ABOUT THIS TASK
Find all the lines in the material below with the word "modulus", and copy them.

INFORMATION GIVEN
Task: estimate the r²SCAN result for cubic Gd3Sc5O12 in #230 (remark: the magnetic order is undecided).
Answer: total magnetic moment per atom 0.00 μB/atom

Task: estimate the r²SCAN+rVV10 result for rhombohedral NiB4 in #166.
Answer: shear elastic modulus 173 GPa and E 425 GPa

Task: estimate the r²SCAN result for the (310) surface plane of tetragonal Pr2HoSi2 in #127.
Answer: surface energy σ 1.19 J m⁻²

Q: What does r²SCAN give for orthorhombic Ba4Dy2Cu6NiO15 in #65?
A: The cell volume per atom is 13.3 Å³ per atom.

Q: What does r²SCAN give for the (101) surface plane of tetragonal ReBe16Sn15As32 in #81?
A: The surface energy σ is 0.85 J m⁻².

Q: What does r²SCAN+U give for orthorhombic CuNiPdO4 in #74?
A: The cell volume per atom is 10.7 Å³ per atom.

Task: estimate the r²SCAN+rVV10 result for orthorhombic CrOCl (chromium(III) oxychloride) in #59.
Answer: E_exf 15.3 meV/Å² and exfoliation energy excluding the vdW contribution 2.3 meV/Å²

Q: What does PBE0 give for rhombohedral Ca7Zr8Ge(BO3)16 in #146?
A: The crystal density is 3.69 g cm⁻³ and the formation energy with respect to competing phases is 32 meV atom⁻¹.

Q: What does r²SCAN+rVV10 give for monoclinic MoGa31Sb24As8 in #8?
A: The crystal density is 5.57 g cm⁻³, the formation energy with respect to competing phases is 55 meV atom⁻¹, the atomization energy per atom is 3.20 eV/atom and the D(EF) is 0.00 per eV per atom.

Task: estimate the BEEF-vdW, on RPBE's structures result for the (0001) surface plane of hexagonal Li2NiSi in #194 (slab: large).
Answer: BEEF-vdW hydrogen adsorption energy E_ads -0.02 eV, E_ads of CO (BEEF-vdW) -0.96 eV and BEEF-vdW adsorption energy difference E_ads(H) − E_ads(CO) 0.94 eV

Task: estimate the r²SCAN+rVV10 result for monoclinic ZrBr2Cl2 in #13.
Answer: heat of formation -1.87 eV/atom

Task: estimate the r²SCAN result for tetragonal VAgAl in #129.
Answer: shear elastic modulus 67 GPa and E 171 GPa

Q: What does HSE06 give for monoclinic K2Sn2S3 in #14?
A: The calculated Eg^dir is 2.62 eV.

Q: What does r²SCAN give for monoclinic Ba5YO6 in #12?
A: The crystal density is 6.16 g cm⁻³, the formation energy with respect to competing phases is 33 meV atom⁻¹, the atomization energy per atom is 5.47 eV/atom and the D(EF) is 0.16 per eV per atom.

Task: estimate the r²SCAN+rVV10 result for the (110) surface plane of orthorhombic Mg2HgSe3 in #36.
Answer: ionization potential 6.36 eV

Task: estimate the r²SCAN result for rhombohedral Er3Mn2Co7 in #166 (remark: 4f moments left out).
Answer: total magnetic moment per atom 1.29 μB/atom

SOLVED EXERCISE
Answer: shear elastic modulus 173 GPa and E 425 GPa
Answer: shear elastic modulus 67 GPa and E 171 GPa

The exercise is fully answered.